▶ [Exercise details] Down to the last character, repeat the entries beneath this task.

▶ [Records for this task]
════

Estimates, from a fitted model

For each compound: ML-estimated band gap [electron volts]; ML-estimated formation enthalpy [eV/atom]; ML-estimated electronic dielectric constant
Gd0.97Y0.03S1.85: 2.0 -2.07 8.4
InCd<sub>4</sub>As<sub>1.12</sub>Br<sub>4.88</sub>: 2.4 -0.77 5.3
CsTl<sub>0.798</sub>Rb<sub>0.042</sub>Cl<sub>3</sub>: 2.6 -1.55 3.27
CsEuI<sub>3</sub>: 2.7 -1.85 3.28
La<sub>0.05</sub>Ce<sub>0.95</sub>Br<sub>3</sub> [#148]: 3.7 -2.29 3.61
Cu<sub>0.375</sub>Ag<sub>0.125</sub>GePb<sub>1.75</sub>S<sub>4</sub>: 1.6 -0.48 8.2
MnCoO<sub>2</sub>: 3.0 -1.67 5.1
Ni<sub>0.4</sub>OZn<sub>0.6</sub>: 3.3 -1.56 4.48
Cs3Sb1.3Bi0.7Cl9: 2.8 -1.59 3.66
Ga5Sb3Te3 [Pmm2]: 0.9 -0.36 11.8
P0.9As0.1 [Cmce]: 0.25 -0.04 10.4
Ir<sub>0.536</sub>Ce<sub>0.134</sub>Se<sub>2</sub>: 0.71 -0.54 13.3
Hg<sub>0.83</sub>Cd<sub>0.17</sub>Se: 0.54 -0.30 10.7
RbAlP<sub>2</sub>PbO<sub>8</sub>: 4.9 -2.56 2.87
Cd<sub>0.6</sub>Zn<sub>0.4</sub>Cu<sub>4</sub>Cl<sub>2</sub>O<sub>6</sub>: 1.7 -0.78 4.83
Mg<sub>8</sub>Zn<sub>4</sub>Ga<sub>3</sub>Ag<sub>3</sub>Se<sub>18</sub>: 2.5 -1.00 5.4
Na<sub>2</sub>CuNdS<sub>3</sub> [#14]: 2.1 -1.52 5.3
SrO0.95S0.05: 5.1 -3.05 3.53
LuSbO<sub>4</sub>: 4.2 -2.67 3.82
KNdSiS<sub>4</sub>: 3.5 -1.67 4.76
NaSmTe<sub>2</sub>: 2.0 -1.51 6.8
GdSc<sub>3</sub>B<sub>4</sub>O<sub>12</sub>: 6.2 -3.37 3.38
TbSn2Se0.22I3O1.78: 1.9 -1.56 6.7
Ba2Ho0.9Er0.1InTe5: 1.3 -1.46 7.4
CdGa<sub>1.8</sub>In<sub>0.2</sub>Te<sub>4</sub> [#82]: 1.6 -0.46 8.5
BiI<sub>0.2</sub>Cl<sub>0.8</sub>O: 2.4 -1.27 6.2
Rb2ZrAg2Te4: 1.7 -0.86 5.8
Si<sub>0.1</sub>Ge<sub>0.9</sub>Ru: 0.22 -0.38 27.3
KMgPSe<sub>4</sub>: 2.6 -0.90 4.67
Y<sub>2</sub>Te<sub>3</sub>: 1.1 -1.61 8.9
Rb1.5Ag0.5LiYF6: 5.8 -3.39 2.04
Ho<sub>0.25</sub>Dy<sub>0.75</sub>Br<sub>3</sub>: 4.7 -2.16 3.50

════

▶ [Answer box]
Estimates, from a fitted model

For each compound: ML-estimated band gap [electron volts]; ML-estimated formation enthalpy [eV/atom]; ML-estimated electronic dielectric constant
Gd0.97Y0.03S1.85: 2.0 -2.07 8.4
InCd<sub>4</sub>As<sub>1.12</sub>Br<sub>4.88</sub>: 2.4 -0.77 5.3
CsTl<sub>0.798</sub>Rb<sub>0.042</sub>Cl<sub>3</sub>: 2.6 -1.55 3.27
CsEuI<sub>3</sub>: 2.7 -1.85 3.28
La<sub>0.05</sub>Ce<sub>0.95</sub>Br<sub>3</sub> [#148]: 3.7 -2.29 3.61
Cu<sub>0.375</sub>Ag<sub>0.125</sub>GePb<sub>1.75</sub>S<sub>4</sub>: 1.6 -0.48 8.2
MnCoO<sub>2</sub>: 3.0 -1.67 5.1
Ni<sub>0.4</sub>OZn<sub>0.6</sub>: 3.3 -1.56 4.48
Cs3Sb1.3Bi0.7Cl9: 2.8 -1.59 3.66
Ga5Sb3Te3 [Pmm2]: 0.9 -0.36 11.8
P0.9As0.1 [Cmce]: 0.25 -0.04 10.4
Ir<sub>0.536</sub>Ce<sub>0.134</sub>Se<sub>2</sub>: 0.71 -0.54 13.3
Hg<sub>0.83</sub>Cd<sub>0.17</sub>Se: 0.54 -0.30 10.7
RbAlP<sub>2</sub>PbO<sub>8</sub>: 4.9 -2.56 2.87
Cd<sub>0.6</sub>Zn<sub>0.4</sub>Cu<sub>4</sub>Cl<sub>2</sub>O<sub>6</sub>: 1.7 -0.78 4.83
Mg<sub>8</sub>Zn<sub>4</sub>Ga<sub>3</sub>Ag<sub>3</sub>Se<sub>18</sub>: 2.5 -1.00 5.4
Na<sub>2</sub>CuNdS<sub>3</sub> [#14]: 2.1 -1.52 5.3
SrO0.95S0.05: 5.1 -3.05 3.53
LuSbO<sub>4</sub>: 4.2 -2.67 3.82
KNdSiS<sub>4</sub>: 3.5 -1.67 4.76
NaSmTe<sub>2</sub>: 2.0 -1.51 6.8
GdSc<sub>3</sub>B<sub>4</sub>O<sub>12</sub>: 6.2 -3.37 3.38
TbSn2Se0.22I3O1.78: 1.9 -1.56 6.7
Ba2Ho0.9Er0.1InTe5: 1.3 -1.46 7.4
CdGa<sub>1.8</sub>In<sub>0.2</sub>Te<sub>4</sub> [#82]: 1.6 -0.46 8.5
BiI<sub>0.2</sub>Cl<sub>0.8</sub>O: 2.4 -1.27 6.2
Rb2ZrAg2Te4: 1.7 -0.86 5.8
Si<sub>0.1</sub>Ge<sub>0.9</sub>Ru: 0.22 -0.38 27.3
KMgPSe<sub>4</sub>: 2.6 -0.90 4.67
Y<sub>2</sub>Te<sub>3</sub>: 1.1 -1.61 8.9
Rb1.5Ag0.5LiYF6: 5.8 -3.39 2.04
Ho<sub>0.25</sub>Dy<sub>0.75</sub>Br<sub>3</sub>: 4.7 -2.16 3.50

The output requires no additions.